◆ PROBLEM DETAILS ◆
Copy out each line of the data that contains "structures".

Start of INPUT DATA

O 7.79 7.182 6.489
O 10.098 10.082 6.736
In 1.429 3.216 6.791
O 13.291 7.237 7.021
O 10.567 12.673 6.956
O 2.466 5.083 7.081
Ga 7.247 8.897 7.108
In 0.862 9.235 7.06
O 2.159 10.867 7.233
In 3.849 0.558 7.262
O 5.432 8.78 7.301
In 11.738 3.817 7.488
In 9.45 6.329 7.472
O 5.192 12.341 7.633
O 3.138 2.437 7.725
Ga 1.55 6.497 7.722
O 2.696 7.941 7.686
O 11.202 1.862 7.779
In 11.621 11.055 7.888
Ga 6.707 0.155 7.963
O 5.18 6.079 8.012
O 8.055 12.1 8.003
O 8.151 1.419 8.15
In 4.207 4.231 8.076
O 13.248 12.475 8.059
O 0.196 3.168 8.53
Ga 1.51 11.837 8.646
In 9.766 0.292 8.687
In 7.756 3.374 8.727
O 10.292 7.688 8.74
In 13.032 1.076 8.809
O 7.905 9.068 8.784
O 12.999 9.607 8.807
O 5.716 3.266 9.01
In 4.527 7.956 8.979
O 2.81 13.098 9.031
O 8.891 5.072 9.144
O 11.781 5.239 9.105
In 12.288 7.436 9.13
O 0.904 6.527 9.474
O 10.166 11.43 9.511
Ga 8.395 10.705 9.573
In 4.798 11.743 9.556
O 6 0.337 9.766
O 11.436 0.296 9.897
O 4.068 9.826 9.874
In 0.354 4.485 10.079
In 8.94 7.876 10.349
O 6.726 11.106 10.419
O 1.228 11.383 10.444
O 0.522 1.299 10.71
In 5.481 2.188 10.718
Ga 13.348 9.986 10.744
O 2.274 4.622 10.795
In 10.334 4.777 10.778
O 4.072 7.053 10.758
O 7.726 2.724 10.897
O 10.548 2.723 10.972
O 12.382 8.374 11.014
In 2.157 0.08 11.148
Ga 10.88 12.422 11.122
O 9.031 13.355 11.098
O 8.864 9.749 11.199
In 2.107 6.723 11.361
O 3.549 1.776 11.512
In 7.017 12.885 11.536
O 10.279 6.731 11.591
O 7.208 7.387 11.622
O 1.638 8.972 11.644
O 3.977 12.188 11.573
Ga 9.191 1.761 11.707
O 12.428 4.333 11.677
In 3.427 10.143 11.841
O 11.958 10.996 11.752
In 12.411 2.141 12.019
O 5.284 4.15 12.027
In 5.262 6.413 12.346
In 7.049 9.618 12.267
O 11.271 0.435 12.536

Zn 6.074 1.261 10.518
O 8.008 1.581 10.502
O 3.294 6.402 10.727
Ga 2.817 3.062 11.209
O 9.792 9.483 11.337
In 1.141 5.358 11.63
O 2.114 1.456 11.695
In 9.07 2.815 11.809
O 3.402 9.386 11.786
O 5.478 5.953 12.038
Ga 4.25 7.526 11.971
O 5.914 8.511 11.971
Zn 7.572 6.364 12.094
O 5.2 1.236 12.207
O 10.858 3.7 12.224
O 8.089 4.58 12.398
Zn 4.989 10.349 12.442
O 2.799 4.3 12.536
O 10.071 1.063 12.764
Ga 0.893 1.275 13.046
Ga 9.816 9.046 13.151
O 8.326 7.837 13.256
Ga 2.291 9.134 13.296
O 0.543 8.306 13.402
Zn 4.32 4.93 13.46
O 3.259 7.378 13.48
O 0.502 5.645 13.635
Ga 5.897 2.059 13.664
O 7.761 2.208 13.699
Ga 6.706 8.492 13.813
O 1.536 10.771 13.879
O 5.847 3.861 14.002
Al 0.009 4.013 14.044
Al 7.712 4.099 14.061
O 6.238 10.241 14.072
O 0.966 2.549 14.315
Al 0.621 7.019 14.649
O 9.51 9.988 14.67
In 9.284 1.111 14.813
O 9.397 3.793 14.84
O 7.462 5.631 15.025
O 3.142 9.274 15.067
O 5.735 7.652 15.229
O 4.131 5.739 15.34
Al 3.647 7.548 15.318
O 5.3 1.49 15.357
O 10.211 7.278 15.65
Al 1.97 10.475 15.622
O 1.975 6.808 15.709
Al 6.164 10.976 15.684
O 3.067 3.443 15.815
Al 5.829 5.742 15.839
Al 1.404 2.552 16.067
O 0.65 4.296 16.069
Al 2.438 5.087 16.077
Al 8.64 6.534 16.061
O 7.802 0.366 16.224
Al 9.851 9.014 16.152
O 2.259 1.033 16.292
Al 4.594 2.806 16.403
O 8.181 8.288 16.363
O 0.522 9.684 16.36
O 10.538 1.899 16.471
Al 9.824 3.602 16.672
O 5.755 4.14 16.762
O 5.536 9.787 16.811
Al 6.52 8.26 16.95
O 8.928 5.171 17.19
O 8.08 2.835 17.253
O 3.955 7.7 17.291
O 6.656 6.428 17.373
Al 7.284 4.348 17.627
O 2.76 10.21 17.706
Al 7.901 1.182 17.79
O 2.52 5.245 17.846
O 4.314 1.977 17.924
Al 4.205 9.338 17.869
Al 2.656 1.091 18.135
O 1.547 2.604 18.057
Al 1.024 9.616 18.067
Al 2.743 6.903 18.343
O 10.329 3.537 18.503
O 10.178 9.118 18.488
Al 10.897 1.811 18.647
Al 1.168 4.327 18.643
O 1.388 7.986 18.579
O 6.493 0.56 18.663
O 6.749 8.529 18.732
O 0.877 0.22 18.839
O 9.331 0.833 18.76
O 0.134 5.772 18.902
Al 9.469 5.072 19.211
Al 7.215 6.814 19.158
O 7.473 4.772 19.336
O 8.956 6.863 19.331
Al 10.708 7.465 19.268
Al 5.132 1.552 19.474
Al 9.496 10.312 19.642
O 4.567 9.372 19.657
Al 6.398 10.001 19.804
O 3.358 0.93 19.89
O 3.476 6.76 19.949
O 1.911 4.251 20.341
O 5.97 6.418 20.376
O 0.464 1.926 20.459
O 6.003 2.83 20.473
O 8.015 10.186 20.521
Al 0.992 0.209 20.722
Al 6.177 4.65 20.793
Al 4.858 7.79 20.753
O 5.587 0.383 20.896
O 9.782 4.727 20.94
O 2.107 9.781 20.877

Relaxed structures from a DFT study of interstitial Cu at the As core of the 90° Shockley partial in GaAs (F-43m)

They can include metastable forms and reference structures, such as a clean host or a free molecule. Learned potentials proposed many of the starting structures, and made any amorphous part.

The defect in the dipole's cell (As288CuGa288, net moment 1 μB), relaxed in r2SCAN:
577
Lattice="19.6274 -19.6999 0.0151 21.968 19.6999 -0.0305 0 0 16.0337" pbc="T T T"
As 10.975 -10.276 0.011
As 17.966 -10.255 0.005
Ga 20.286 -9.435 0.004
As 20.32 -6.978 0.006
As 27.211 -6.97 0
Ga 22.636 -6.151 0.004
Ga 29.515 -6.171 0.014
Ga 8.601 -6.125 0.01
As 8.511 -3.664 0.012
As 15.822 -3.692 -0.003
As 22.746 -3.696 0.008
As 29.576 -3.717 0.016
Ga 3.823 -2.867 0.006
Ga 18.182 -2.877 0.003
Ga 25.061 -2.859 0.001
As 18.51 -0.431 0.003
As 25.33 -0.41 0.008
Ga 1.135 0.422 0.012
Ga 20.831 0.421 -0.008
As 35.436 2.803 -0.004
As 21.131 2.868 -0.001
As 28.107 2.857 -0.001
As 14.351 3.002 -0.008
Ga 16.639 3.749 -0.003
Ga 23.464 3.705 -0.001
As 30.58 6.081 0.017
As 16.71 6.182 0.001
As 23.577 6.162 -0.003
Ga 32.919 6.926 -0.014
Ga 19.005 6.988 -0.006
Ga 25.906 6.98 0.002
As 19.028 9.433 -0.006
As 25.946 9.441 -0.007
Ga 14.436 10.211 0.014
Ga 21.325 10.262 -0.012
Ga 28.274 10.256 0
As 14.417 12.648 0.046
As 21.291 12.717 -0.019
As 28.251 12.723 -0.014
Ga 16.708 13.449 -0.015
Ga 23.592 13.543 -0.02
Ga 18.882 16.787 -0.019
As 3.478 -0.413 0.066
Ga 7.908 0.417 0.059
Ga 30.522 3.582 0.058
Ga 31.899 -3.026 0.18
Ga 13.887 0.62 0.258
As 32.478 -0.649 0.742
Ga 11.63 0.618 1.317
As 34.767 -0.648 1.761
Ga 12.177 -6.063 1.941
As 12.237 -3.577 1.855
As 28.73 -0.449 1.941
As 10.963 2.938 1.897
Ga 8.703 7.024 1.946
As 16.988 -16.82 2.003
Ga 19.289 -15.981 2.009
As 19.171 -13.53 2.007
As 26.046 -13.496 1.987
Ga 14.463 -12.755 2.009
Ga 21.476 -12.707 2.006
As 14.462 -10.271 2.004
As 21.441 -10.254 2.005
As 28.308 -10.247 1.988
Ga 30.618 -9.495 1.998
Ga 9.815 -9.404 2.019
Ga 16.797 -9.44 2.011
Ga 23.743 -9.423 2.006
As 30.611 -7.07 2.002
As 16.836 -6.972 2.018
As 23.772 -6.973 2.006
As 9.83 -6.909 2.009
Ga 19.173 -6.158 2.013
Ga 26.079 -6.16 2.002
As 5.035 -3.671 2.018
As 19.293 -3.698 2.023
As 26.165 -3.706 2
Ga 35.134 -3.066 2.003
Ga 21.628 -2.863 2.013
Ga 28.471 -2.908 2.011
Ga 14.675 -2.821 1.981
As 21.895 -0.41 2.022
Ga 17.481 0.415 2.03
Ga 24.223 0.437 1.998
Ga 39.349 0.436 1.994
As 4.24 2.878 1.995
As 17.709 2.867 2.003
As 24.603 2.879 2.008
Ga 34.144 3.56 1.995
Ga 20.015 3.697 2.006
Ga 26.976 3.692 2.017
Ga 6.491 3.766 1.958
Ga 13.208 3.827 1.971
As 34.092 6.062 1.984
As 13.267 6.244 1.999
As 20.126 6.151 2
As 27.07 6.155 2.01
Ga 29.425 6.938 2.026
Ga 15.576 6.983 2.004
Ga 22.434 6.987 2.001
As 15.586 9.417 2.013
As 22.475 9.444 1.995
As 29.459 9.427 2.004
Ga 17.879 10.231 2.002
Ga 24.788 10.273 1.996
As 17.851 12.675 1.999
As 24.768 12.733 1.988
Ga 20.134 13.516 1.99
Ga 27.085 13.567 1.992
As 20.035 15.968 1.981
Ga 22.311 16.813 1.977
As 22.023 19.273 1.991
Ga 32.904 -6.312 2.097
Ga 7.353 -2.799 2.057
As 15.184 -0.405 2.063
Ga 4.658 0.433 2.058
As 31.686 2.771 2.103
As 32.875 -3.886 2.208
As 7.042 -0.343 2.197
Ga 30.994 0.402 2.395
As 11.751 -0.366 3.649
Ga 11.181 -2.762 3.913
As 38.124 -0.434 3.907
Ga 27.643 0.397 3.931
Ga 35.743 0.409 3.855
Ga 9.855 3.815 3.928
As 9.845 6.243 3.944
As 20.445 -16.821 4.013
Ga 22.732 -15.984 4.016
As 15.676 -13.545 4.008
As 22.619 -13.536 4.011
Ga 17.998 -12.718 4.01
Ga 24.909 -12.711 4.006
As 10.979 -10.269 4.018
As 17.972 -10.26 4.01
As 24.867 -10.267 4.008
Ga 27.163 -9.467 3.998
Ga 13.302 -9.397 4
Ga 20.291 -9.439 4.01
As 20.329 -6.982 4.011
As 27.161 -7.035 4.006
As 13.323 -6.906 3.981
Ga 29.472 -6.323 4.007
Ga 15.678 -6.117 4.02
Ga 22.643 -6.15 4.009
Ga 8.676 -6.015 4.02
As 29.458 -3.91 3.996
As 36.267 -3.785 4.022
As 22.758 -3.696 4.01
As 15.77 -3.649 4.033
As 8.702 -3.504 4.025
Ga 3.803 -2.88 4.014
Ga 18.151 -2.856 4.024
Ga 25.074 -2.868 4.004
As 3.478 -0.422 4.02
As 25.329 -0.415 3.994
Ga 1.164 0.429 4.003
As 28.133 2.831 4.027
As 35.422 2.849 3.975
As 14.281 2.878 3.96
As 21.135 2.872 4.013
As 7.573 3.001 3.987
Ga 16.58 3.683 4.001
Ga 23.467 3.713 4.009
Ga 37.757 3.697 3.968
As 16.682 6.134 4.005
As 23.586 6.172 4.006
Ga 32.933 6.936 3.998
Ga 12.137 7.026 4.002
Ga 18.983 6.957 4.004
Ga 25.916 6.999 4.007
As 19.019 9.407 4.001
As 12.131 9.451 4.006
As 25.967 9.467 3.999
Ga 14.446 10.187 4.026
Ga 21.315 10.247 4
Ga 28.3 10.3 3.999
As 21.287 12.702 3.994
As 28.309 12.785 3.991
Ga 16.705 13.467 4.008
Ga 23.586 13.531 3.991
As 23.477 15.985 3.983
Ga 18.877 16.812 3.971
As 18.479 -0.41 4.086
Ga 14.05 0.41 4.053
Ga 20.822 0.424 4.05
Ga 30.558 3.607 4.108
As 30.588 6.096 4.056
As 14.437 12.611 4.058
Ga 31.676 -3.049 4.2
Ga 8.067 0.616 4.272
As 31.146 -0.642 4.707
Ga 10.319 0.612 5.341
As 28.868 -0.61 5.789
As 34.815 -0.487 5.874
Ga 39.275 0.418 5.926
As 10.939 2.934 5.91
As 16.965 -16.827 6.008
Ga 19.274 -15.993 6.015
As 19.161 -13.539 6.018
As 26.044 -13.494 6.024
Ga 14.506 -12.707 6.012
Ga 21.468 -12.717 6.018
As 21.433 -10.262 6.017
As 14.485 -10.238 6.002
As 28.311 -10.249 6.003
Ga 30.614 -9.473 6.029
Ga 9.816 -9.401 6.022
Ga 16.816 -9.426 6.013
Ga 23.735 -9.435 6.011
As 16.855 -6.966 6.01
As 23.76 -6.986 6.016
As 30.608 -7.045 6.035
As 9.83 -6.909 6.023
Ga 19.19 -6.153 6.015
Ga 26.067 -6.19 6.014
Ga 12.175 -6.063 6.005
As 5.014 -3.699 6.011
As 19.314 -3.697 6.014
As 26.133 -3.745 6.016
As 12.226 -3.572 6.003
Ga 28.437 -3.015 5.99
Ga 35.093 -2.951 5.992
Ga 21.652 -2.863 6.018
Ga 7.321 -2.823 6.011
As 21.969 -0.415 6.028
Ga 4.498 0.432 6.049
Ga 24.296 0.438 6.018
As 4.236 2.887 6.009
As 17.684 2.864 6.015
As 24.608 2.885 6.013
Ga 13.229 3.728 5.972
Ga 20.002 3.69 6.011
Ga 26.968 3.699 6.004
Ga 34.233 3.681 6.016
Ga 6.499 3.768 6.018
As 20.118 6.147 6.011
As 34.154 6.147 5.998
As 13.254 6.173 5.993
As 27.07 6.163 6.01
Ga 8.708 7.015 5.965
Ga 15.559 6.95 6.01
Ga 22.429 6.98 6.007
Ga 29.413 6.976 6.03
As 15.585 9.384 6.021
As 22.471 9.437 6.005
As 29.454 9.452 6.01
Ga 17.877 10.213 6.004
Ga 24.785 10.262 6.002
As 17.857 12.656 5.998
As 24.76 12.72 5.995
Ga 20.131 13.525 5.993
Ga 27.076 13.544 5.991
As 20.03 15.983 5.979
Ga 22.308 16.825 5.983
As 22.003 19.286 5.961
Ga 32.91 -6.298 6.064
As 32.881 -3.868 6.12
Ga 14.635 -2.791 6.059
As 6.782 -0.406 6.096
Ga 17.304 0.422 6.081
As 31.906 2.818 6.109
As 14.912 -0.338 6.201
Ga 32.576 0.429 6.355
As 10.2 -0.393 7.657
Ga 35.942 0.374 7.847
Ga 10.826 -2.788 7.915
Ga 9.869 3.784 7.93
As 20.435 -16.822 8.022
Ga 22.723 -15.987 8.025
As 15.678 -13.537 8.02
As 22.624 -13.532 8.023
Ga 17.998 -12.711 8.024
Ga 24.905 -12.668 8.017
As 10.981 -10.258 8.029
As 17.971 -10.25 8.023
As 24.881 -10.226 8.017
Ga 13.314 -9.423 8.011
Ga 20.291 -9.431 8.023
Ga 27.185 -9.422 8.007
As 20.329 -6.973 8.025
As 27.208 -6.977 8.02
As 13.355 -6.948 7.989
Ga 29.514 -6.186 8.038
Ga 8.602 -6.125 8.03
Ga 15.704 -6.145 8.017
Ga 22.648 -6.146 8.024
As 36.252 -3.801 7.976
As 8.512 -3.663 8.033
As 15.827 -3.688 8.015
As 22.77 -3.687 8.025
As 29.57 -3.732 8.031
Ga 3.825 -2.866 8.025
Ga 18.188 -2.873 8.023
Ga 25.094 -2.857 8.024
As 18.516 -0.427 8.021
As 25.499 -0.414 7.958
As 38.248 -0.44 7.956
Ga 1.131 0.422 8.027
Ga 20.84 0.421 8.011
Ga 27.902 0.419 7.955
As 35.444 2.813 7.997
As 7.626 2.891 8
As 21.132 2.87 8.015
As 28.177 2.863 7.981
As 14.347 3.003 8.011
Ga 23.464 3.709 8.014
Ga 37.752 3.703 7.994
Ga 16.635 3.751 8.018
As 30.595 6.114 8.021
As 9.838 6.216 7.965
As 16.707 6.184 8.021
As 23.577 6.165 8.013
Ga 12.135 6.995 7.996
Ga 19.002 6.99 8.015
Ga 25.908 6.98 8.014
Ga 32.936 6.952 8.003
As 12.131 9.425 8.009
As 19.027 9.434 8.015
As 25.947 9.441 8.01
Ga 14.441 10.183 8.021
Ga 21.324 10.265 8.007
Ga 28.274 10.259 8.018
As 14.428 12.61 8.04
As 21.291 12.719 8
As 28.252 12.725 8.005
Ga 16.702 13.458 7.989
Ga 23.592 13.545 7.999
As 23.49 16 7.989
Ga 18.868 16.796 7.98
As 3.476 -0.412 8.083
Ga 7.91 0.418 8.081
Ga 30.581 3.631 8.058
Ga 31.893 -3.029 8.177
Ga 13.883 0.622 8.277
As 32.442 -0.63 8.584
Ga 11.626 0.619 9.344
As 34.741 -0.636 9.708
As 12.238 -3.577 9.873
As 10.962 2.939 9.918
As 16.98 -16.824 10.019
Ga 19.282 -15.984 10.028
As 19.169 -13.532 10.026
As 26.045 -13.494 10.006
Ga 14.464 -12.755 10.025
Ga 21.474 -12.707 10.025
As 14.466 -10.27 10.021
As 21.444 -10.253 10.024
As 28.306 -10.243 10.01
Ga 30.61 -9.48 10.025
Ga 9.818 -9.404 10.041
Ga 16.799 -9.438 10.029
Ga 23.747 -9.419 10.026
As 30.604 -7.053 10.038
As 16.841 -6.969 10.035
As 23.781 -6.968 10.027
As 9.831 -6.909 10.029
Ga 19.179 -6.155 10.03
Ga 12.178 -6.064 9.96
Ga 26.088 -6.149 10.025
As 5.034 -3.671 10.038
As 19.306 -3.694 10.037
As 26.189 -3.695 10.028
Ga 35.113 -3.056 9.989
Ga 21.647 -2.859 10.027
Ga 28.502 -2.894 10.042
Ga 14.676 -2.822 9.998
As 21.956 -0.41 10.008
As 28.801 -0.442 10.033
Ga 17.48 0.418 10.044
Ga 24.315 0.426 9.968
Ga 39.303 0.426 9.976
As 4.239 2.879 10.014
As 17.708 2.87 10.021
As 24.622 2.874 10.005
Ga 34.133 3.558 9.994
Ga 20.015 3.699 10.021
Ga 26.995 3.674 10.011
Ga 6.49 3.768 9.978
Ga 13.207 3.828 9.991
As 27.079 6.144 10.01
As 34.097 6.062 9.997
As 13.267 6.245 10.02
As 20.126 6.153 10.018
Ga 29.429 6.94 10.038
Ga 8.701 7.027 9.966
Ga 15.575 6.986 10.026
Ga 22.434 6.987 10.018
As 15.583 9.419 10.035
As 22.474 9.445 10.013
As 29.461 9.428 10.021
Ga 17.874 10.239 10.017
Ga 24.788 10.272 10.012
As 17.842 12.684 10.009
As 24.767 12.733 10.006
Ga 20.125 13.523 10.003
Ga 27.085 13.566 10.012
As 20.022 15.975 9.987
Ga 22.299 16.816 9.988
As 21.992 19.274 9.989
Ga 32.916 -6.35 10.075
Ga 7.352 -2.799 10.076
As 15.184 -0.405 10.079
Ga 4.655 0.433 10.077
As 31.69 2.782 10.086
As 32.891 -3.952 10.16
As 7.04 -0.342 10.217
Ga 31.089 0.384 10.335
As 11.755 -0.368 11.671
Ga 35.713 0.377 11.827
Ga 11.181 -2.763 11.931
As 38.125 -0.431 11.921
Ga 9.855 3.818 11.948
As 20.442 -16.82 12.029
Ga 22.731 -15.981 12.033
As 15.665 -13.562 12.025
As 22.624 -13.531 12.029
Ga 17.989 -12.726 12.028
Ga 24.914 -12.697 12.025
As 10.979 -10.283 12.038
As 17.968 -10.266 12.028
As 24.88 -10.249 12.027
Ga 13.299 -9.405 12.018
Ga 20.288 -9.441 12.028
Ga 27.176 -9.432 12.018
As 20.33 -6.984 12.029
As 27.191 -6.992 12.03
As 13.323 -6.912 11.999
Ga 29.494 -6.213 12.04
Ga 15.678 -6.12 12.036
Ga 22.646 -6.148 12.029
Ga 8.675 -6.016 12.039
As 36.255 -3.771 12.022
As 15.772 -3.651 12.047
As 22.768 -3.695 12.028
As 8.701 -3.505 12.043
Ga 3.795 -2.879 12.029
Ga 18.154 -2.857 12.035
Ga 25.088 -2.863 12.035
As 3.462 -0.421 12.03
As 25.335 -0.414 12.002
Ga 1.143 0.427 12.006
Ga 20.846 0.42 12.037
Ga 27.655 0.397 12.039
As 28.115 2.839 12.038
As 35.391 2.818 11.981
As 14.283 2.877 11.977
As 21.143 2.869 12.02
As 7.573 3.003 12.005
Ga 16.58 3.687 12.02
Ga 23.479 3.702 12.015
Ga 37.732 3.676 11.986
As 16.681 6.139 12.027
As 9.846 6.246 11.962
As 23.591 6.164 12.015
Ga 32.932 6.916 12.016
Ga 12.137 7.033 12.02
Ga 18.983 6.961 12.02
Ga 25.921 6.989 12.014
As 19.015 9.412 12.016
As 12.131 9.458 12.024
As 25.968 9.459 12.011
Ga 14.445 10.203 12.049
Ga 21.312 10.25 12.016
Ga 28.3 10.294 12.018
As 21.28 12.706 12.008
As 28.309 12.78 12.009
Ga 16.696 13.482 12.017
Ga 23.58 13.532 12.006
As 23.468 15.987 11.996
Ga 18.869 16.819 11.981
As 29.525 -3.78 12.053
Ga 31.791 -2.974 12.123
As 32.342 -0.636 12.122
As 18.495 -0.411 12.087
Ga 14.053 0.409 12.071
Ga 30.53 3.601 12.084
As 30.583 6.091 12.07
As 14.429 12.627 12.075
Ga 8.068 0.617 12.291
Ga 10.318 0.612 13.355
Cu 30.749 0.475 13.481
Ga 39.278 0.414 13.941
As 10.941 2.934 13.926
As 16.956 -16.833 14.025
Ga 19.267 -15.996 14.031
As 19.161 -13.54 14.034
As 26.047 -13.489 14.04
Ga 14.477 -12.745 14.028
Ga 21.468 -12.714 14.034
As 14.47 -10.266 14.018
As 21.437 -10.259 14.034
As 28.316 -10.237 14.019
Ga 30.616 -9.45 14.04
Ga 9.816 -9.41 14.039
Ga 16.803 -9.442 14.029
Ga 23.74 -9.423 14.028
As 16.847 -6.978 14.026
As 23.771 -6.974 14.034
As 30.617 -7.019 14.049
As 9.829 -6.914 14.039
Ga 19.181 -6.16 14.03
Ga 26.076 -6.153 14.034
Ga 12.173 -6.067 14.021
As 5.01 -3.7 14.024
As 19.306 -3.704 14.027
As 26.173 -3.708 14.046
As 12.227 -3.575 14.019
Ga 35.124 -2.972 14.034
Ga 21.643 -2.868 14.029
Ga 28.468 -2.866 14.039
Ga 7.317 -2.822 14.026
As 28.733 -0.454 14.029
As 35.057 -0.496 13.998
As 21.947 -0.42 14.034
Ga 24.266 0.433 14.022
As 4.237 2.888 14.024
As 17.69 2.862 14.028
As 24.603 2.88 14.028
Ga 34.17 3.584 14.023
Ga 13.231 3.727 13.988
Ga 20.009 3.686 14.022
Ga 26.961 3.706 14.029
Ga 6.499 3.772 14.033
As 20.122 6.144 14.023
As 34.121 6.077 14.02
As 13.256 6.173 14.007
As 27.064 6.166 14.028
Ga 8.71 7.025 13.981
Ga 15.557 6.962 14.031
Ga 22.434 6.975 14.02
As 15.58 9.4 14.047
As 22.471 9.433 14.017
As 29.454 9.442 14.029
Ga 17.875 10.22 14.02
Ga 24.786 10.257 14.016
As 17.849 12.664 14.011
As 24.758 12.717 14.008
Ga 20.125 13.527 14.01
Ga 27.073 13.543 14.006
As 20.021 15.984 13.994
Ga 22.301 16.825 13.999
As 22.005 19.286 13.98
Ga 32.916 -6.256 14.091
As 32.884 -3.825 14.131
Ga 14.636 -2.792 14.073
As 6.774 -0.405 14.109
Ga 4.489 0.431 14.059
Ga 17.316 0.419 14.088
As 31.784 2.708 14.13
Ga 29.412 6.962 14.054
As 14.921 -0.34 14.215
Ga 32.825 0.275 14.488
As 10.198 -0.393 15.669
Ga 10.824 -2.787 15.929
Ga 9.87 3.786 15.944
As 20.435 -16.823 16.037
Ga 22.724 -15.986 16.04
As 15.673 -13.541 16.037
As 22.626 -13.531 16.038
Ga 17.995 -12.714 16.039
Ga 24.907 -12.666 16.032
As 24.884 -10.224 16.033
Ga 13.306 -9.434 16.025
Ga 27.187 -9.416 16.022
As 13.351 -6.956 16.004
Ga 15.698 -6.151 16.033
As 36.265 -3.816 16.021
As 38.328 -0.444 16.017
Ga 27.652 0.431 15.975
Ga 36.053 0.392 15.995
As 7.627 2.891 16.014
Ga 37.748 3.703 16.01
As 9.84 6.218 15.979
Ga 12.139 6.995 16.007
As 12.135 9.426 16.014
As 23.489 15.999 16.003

End of INPUT DATA

◆ ANSWER SPACE ◆
Relaxed structures from a DFT study of interstitial Cu at the As core of the 90° Shockley partial in GaAs (F-43m)
They can include metastable forms and reference structures, such as a clean host or a free molecule. Learned potentials proposed many of the starting structures, and made any amorphous part.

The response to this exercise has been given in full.